> Activity: Please transcribe, word for word, the line containing "CsKAgNbS4 (C2/c), interstitial Fe" and every line after it through the end of the records below, and nothing else.

Extracted data entries:
--------

Learned estimates of DFT results for known or invented materials.

Within ML-r²SCAN shifted to the HSE06 gap, Na2IrO3 in Cmc21 is found to have a refractive index at long wavelengths of 2.18. Within ML-r²SCAN+rVV10 shifted to the HSE06 gap, CsKCoCl4 in P21/m is found to have a refractive index at long wavelengths of 1.64. CuGa2SnO6 in No. 1 was studied in ML-r²SCAN shifted to the HSE06 gap, where its refractive index at long wavelengths equals 1.97. Within ML-r²SCAN+rVV10 shifted to the HSE06 gap, Ga2SnBr6 in No. 146 is found to have a refractive index at long wavelengths of 2.07. Na2Ba6In2Nb2O17 in No. 194 was studied in ML-r²SCAN shifted to the HSE06 gap, where its refractive index at long wavelengths equals 1.94. Within ML-r²SCAN+rVV10 shifted to the HSE06 gap, Rb6AuH3Cl2 in No. 12 is found to have a refractive index at long wavelengths of 1.72. Within ML-r²SCAN+rVV10 shifted to the HSE06 gap, PdN2S2 in C2/m is found to have a refractive index at long wavelengths of 2.82. K4Bi2O5 in Cm was studied in ML-r²SCAN shifted to the HSE06 gap, where its refractive index at long wavelengths equals 1.85. Within ML-r²SCAN shifted to the HSE06 gap, Tl(HCO2)3 in No. 2 is found to have a refractive index at long wavelengths of 1.71. Within ML-r²SCAN+rVV10 shifted to the HSE06 gap, RbRu(NH3)6(BrO4)2Br2 in No. 148 is found to have a refractive index at long wavelengths of 1.68. Within ML-r²SCAN shifted to the HSE06 gap with spin–orbit coupling, bismuth oxychloride in No. 62 is found to have a refractive index at long wavelengths of 2.37. Within ML-r²SCAN+rVV10 shifted to the HSE06 gap, ScSiTe3 in No. 148 is found to have a refractive index at long wavelengths of 3.06. FeTa2S6 in No. 8 was studied in ML-r²SCAN+rVV10 shifted to the HSE06 gap, where its refractive index at long wavelengths equals 3.35. TaNb3(AsO4)6 in No. 146 was studied in ML-r²SCAN shifted to the HSE06 gap, where its refractive index at long wavelengths equals 1.86. Ge8H22F2O7 in P21 was studied in ML-r²SCAN+rVV10 shifted to the HSE06 gap, where its refractive index at long wavelengths equals 1.70. Within ML-r²SCAN shifted to the HSE06 gap, K2NaCa2H7 in No. 139 is found to have a refractive index at long wavelengths of 1.68. Within ML-r²SCAN shifted to the HSE06 gap, RbClO4 in I41/a is found to have a refractive index at long wavelengths of 1.535. Within ML-r²SCAN+rVV10 shifted to the HSE06 gap, CH3LaO7S in No. 14 is found to have a refractive index at long wavelengths of 1.65. Within ML-r²SCAN shifted to the HSE06 gap with spin–orbit coupling, Rb2CaI2Cl2 in No. 139 is found to have a refractive index at long wavelengths of 1.74. Ba2AuAs in No. 225 was studied in ML-r²SCAN+rVV10 shifted to the HSE06 gap, where its refractive index at long wavelengths equals 3.92. C6H12N5NaO5 in No. 2 was studied in ML-r²SCAN+rVV10 shifted to the HSE06 gap, where its refractive index at long wavelengths equals 1.70. Within ML-r²SCAN shifted to the HSE06 gap, LiYO2 in No. 141 is found to have a refractive index at long wavelengths of 1.84. Within ML-r²SCAN shifted to the HSE06 gap, LuMgF5 in No. 15 is found to have a refractive index at long wavelengths of 1.440. Within ML-r²SCAN shifted to the HSE06 gap, SrLaF6 in No. 2 is found to have a refractive index at long wavelengths of 1.70. K3OsF7 in P4/mbm was studied in ML-r²SCAN shifted to the HSE06 gap, where its refractive index at long wavelengths equals 1.508. C16H12CuSb4O4 in No. 15 was studied in ML-r²SCAN+rVV10 shifted to the HSE06 gap, where its refractive index at long wavelengths equals 2.03. Sr2ScF8 in No. 2 was studied in ML-r²SCAN shifted to the HSE06 gap, where its refractive index at long wavelengths equals 1.62. Within ML-r²SCAN+rVV10 shifted to the HSE06 gap, NaLi2RhCl8 in P-1 is found to have a refractive index at long wavelengths of 2.39. BaCaMgBe3Se6 in No. 14 was studied in ML-r²SCAN+rVV10 shifted to the HSE06 gap, where its refractive index at long wavelengths equals 2.35. C5H9ScN2O8 in No. 12 was studied in ML-r²SCAN+rVV10 shifted to the HSE06 gap, where its refractive index at long wavelengths equals 1.61. Within ML-r²SCAN shifted to the HSE06 gap, AgBiNi2F8 in No. 97 is found to have a refractive index at long wavelengths of 1.67. ZnNbF6 in P-1 was studied in ML-r²SCAN shifted to the HSE06 gap, where its refractive index at long wavelengths equals 1.537.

Sn₂O₃ (R-3), Te in an interstitial position
functional: an ML model of the study of a defect (r2SCAN+rVV10, against HSE06's band edges)
remark: further charges may be stable
defect formation energy (DFE) with EF at the center of the band gap, under defect-favoring growth conditions: 2.68 eV

As₂S₃ (P-1), Ge-for-S substitution
functional: an ML model of the study of a defect (r2SCAN+rVV10, against HSE06's band edges)
remark: further charges may be stable
defect formation energy (DFE) with EF at the center of the band gap, under defect-favoring growth conditions: 1.90 eV

CsTbZnSe₃ (Cmcm), Fe-for-Zn substitution, in the growth limit that most favours this defect
functional: ML-r2SCAN+rVV10 with HSE06 band edges
remark: further charges may be stable
formation energy with the Fermi level at midgap: 0.20 eV

CdBeS₂ (I-42d), Li-for-Be substitution, in the growth limit that most favours this defect
functional: ML-r2SCAN+rVV10 with HSE06 band edges
remark: further charges may be stable
formation energy with the Fermi level at midgap: 0.06 eV

Er₂HfS₅ (Pnma), H in an interstitial position, in the growth limit that most favours this defect
functional: ML-r2SCAN with HSE06 band edges
remark: further charges may be stable
formation energy with the Fermi level at midgap: 1.42 eV

Cs₄Cd₂PbGe (Amm2), Pb monovacancy, in the growth limit that most favours this defect
functional: ML-r2SCAN with HSE06 band edges
remark: further charges may be stable
formation energy with the Fermi level at midgap: 0.83 eV

CdCa₄S₅ (I-4m2), Cd monovacancy, in the growth limit that most favours this defect
functional: ML-r2SCAN with HSE06 band edges
remark: further charges may be stable
formation energy with the Fermi level at midgap: 1.33 eV

Ba2DyNbO6 (P21/c), Zr on Dy's site, in the growth that favours it most
functional: ML-r2SCAN with HSE06 band edges
remark: further charges may be stable
formation energy with the Fermi level at midgap: -1.74 eV

Bi₂Te₃ (C2/m), Se in an interstitial position
functional: an ML model of the study of a defect (r2SCAN+rVV10, against HSE06's band edges)
remark: further charges may be stable
defect formation energy (DFE) with EF at the center of the band gap, under defect-favoring growth conditions: 1.34 eV

K3Tm2NiAs3O13 (P21/m), Cl on O's site, in the growth that favours it most
functional: ML-r2SCAN with HSE06 band edges
remark: further charges may be stable
formation energy with the Fermi level at midgap: 1.83 eV

Ga4Ti5O16 (C2/m), interstitial O, in the growth that favours it most
functional: ML-r2SCAN with HSE06 band edges
remark: further charges may be stable
formation energy with the Fermi level at midgap: 2.45 eV

BaZrO3 (I4/mcm), Co on Zr's site, in the growth that favours it most
functional: ML-r2SCAN with HSE06 band edges
remark: further charges may be stable
formation energy with the Fermi level at midgap: 0.63 eV

CaIn₂O₄ (Pnma), Ca-on-In antisite, in the growth limit that most favours this defect
functional: ML-r2SCAN with HSE06 band edges
remark: further charges may be stable
formation energy with the Fermi level at midgap: 0.73 eV

ordered HgGeAs₀.₅P₁.₅ (C2), Ni in an interstitial position
functional: an ML model of the study of a defect (r2SCAN, against HSE06's band edges)
remark: further charges may be stable
defect formation energy (DFE) with EF at the center of the band gap, under defect-favoring growth conditions: 1.69 eV

CsKAgNbS4 (C2/c), interstitial Fe
functional: an ML model of the study of a defect (r2SCAN+rVV10, against HSE06's band edges)
remark: further charges may be stable
defect formation energy (DFE) with EF at the center of the band gap, under defect-favoring growth conditions: 2.51 eV

MgBeSi2As4 (I-4), Al on Si's site
functional: an ML model of the study of a defect (r2SCAN, against HSE06's band edges)
remark: further charges may be stable
defect formation energy (DFE) with EF at the center of the band gap, under defect-favoring growth conditions: 0.06 eV

GaS (P6₃/mmc), F-for-S substitution, in the growth limit that most favours this defect
functional: ML-r2SCAN+rVV10 with HSE06 band edges
remark: further charges may be stable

--------

> Result of the task:
CsKAgNbS4 (C2/c), interstitial Fe
functional: an ML model of the study of a defect (r2SCAN+rVV10, against HSE06's band edges)
remark: further charges may be stable
defect formation energy (DFE) with EF at the center of the band gap, under defect-favoring growth conditions: 2.51 eV

MgBeSi2As4 (I-4), Al on Si's site
functional: an ML model of the study of a defect (r2SCAN, against HSE06's band edges)
remark: further charges may be stable
defect formation energy (DFE) with EF at the center of the band gap, under defect-favoring growth conditions: 0.06 eV

GaS (P6₃/mmc), F-for-S substitution, in the growth limit that most favours this defect
functional: ML-r2SCAN+rVV10 with HSE06 band edges
remark: further charges may be stable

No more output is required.